Problem to solve:
In the listing below, how many lines carry the word "sheet"? Reply with only the number.

Material for the task:
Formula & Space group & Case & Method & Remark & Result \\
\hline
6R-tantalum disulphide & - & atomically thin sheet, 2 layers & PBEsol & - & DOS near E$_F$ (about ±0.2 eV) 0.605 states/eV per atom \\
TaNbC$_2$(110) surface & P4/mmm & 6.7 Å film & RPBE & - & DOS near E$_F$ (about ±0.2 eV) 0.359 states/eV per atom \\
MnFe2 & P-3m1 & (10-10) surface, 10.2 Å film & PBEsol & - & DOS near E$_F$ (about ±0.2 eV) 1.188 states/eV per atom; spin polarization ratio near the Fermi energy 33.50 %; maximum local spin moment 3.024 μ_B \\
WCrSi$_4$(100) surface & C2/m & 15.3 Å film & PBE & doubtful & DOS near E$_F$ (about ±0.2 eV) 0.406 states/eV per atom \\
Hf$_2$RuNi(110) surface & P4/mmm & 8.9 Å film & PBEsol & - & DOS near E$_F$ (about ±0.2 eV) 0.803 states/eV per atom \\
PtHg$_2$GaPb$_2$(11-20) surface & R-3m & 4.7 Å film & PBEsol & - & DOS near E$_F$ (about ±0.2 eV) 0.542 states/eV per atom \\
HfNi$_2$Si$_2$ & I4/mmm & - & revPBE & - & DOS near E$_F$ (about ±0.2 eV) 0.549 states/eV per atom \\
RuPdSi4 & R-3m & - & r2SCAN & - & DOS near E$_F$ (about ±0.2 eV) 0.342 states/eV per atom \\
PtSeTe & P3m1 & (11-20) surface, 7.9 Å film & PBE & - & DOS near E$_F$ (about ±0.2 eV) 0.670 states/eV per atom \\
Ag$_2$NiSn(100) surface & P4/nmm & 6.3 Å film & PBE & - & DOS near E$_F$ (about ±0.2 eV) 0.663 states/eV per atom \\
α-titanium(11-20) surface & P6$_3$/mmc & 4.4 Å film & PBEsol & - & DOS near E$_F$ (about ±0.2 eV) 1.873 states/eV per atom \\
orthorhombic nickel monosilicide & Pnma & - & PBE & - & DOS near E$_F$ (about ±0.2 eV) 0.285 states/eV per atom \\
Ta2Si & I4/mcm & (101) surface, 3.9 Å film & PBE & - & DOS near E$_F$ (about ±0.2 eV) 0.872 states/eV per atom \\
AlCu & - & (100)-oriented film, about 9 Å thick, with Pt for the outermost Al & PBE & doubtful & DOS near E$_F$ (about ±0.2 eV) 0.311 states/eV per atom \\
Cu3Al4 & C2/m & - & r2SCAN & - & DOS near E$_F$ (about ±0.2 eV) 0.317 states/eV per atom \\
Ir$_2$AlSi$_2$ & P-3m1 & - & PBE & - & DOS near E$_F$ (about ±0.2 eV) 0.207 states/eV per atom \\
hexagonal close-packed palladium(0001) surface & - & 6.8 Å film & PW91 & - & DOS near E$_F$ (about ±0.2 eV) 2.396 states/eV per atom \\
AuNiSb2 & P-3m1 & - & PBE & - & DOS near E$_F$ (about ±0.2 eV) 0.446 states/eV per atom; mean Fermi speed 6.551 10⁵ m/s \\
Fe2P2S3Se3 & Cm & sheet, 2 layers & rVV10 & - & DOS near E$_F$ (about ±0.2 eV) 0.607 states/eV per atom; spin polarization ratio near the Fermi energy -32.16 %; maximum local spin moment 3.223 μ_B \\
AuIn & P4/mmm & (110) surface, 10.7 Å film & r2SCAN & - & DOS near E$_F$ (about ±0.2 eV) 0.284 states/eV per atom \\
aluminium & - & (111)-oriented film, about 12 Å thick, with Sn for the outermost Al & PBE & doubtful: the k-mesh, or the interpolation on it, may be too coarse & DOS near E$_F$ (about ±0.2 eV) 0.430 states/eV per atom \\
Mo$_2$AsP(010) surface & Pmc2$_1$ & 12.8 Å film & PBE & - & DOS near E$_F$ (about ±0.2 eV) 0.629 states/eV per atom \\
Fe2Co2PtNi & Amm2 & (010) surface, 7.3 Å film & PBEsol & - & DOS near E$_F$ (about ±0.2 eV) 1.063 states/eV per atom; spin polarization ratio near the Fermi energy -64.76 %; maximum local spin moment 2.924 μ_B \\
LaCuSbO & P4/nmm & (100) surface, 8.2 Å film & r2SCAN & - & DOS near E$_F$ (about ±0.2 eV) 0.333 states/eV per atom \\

Solution for this task:
2